About this exercise. Set down exactly the lines below between the line holding "Hf 6.691 10.2 4.797" and the line holding "O 7.232 10.925 12.146", inclusive; no other line belongs in the answer.

============================================================

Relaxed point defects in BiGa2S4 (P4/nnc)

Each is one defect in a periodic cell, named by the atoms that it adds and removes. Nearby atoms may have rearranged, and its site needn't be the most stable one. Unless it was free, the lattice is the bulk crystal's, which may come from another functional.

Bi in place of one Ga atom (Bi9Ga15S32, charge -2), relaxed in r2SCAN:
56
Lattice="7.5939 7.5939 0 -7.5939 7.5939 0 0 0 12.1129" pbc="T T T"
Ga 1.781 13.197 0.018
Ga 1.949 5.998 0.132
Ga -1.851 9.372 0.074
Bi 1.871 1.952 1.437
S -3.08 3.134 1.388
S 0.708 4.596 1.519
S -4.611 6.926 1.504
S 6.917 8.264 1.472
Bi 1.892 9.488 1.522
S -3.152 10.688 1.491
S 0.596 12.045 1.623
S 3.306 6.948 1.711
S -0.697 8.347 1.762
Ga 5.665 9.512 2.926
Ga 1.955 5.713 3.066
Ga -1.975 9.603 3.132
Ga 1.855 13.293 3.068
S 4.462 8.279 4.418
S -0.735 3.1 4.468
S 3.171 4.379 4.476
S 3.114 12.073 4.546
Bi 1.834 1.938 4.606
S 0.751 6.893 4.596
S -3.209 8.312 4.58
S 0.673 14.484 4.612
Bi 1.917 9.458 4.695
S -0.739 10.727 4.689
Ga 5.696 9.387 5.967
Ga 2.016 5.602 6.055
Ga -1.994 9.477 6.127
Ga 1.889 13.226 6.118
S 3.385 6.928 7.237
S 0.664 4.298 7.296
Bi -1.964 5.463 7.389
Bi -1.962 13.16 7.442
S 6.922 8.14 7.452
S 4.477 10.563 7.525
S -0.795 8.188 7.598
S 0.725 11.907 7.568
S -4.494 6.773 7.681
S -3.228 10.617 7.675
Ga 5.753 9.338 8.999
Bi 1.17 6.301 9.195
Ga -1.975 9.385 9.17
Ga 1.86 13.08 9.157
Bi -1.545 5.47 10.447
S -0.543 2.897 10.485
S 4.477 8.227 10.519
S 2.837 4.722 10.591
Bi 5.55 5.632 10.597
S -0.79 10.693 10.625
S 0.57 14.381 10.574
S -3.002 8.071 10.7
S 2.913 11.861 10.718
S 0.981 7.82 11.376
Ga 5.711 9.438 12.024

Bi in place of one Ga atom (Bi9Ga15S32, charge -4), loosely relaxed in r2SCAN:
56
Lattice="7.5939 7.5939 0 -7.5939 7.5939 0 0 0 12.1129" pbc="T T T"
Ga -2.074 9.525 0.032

============================================================

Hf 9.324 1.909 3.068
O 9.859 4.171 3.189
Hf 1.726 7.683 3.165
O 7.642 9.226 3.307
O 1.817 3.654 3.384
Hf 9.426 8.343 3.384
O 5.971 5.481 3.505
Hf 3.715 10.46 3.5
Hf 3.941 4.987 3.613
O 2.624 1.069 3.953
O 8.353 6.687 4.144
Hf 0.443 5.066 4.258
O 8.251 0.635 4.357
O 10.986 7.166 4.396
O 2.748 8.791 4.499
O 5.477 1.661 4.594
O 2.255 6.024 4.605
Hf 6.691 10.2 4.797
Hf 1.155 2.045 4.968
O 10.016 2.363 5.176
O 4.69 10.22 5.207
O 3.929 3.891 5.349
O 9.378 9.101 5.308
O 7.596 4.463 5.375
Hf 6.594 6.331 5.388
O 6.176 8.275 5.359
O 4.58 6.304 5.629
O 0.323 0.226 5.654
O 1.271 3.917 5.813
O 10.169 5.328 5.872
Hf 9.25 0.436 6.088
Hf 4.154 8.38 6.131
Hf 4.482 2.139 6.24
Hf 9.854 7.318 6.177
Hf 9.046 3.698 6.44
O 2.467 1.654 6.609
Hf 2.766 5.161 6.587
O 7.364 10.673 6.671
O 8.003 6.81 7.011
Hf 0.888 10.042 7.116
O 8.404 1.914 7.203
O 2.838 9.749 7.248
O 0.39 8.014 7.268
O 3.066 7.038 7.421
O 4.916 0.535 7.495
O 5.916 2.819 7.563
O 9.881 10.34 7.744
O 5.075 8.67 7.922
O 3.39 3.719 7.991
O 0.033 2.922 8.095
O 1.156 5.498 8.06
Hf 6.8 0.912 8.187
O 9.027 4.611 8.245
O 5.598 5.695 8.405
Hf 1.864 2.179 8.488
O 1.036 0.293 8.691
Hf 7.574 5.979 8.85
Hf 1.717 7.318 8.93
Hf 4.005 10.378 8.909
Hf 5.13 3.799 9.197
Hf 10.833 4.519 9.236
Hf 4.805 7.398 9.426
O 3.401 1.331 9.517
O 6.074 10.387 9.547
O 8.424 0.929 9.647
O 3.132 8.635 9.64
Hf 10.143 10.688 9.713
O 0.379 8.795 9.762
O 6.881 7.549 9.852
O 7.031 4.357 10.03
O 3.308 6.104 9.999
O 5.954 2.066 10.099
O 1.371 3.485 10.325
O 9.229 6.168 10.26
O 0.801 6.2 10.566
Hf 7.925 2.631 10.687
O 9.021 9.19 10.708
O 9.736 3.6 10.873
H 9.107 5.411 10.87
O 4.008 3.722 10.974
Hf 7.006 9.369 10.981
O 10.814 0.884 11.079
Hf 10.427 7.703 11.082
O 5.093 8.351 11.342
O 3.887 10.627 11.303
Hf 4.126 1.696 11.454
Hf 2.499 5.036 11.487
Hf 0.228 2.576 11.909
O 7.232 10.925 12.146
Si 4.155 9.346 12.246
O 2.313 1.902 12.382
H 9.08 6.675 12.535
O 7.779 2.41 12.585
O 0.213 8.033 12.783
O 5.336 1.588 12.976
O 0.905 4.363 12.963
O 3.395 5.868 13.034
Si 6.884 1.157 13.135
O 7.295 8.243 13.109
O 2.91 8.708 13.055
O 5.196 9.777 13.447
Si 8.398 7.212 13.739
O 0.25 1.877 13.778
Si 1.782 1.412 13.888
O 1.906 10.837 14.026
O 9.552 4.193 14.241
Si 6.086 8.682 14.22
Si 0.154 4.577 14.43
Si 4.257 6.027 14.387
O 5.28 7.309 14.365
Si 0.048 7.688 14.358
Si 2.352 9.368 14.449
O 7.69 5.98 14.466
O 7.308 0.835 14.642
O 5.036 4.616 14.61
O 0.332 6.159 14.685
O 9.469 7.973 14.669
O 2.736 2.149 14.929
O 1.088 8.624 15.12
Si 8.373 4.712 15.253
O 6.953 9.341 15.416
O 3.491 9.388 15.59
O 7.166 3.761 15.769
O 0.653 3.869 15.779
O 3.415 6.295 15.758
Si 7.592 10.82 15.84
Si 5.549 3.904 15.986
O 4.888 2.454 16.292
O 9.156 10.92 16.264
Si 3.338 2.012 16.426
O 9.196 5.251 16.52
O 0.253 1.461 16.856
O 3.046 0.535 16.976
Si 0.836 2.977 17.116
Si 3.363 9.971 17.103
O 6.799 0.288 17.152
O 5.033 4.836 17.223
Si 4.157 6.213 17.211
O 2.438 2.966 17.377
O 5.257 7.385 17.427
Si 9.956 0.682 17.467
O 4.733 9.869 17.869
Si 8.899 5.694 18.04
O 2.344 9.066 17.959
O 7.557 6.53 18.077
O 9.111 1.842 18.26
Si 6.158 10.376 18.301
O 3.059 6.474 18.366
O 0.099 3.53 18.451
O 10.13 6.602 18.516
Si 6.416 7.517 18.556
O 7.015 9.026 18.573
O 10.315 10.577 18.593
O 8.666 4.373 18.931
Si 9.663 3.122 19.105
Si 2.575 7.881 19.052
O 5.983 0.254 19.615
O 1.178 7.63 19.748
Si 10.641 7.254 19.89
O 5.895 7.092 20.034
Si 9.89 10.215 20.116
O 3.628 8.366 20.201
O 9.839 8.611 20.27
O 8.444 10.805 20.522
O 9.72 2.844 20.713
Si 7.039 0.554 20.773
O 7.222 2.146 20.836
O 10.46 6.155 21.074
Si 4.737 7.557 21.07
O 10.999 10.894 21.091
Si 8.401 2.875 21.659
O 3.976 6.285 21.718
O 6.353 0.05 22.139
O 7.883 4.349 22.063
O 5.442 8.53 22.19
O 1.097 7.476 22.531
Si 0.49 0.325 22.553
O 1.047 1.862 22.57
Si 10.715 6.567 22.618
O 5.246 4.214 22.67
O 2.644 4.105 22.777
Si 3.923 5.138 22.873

============================================================

Reply to the task.
Hf 6.691 10.2 4.797
Hf 1.155 2.045 4.968
O 10.016 2.363 5.176
O 4.69 10.22 5.207
O 3.929 3.891 5.349
O 9.378 9.101 5.308
O 7.596 4.463 5.375
Hf 6.594 6.331 5.388
O 6.176 8.275 5.359
O 4.58 6.304 5.629
O 0.323 0.226 5.654
O 1.271 3.917 5.813
O 10.169 5.328 5.872
Hf 9.25 0.436 6.088
Hf 4.154 8.38 6.131
Hf 4.482 2.139 6.24
Hf 9.854 7.318 6.177
Hf 9.046 3.698 6.44
O 2.467 1.654 6.609
Hf 2.766 5.161 6.587
O 7.364 10.673 6.671
O 8.003 6.81 7.011
Hf 0.888 10.042 7.116
O 8.404 1.914 7.203
O 2.838 9.749 7.248
O 0.39 8.014 7.268
O 3.066 7.038 7.421
O 4.916 0.535 7.495
O 5.916 2.819 7.563
O 9.881 10.34 7.744
O 5.075 8.67 7.922
O 3.39 3.719 7.991
O 0.033 2.922 8.095
O 1.156 5.498 8.06
Hf 6.8 0.912 8.187
O 9.027 4.611 8.245
O 5.598 5.695 8.405
Hf 1.864 2.179 8.488
O 1.036 0.293 8.691
Hf 7.574 5.979 8.85
Hf 1.717 7.318 8.93
Hf 4.005 10.378 8.909
Hf 5.13 3.799 9.197
Hf 10.833 4.519 9.236
Hf 4.805 7.398 9.426
O 3.401 1.331 9.517
O 6.074 10.387 9.547
O 8.424 0.929 9.647
O 3.132 8.635 9.64
Hf 10.143 10.688 9.713
O 0.379 8.795 9.762
O 6.881 7.549 9.852
O 7.031 4.357 10.03
O 3.308 6.104 9.999
O 5.954 2.066 10.099
O 1.371 3.485 10.325
O 9.229 6.168 10.26
O 0.801 6.2 10.566
Hf 7.925 2.631 10.687
O 9.021 9.19 10.708
O 9.736 3.6 10.873
H 9.107 5.411 10.87
O 4.008 3.722 10.974
Hf 7.006 9.369 10.981
O 10.814 0.884 11.079
Hf 10.427 7.703 11.082
O 5.093 8.351 11.342
O 3.887 10.627 11.303
Hf 4.126 1.696 11.454
Hf 2.499 5.036 11.487
Hf 0.228 2.576 11.909
O 7.232 10.925 12.146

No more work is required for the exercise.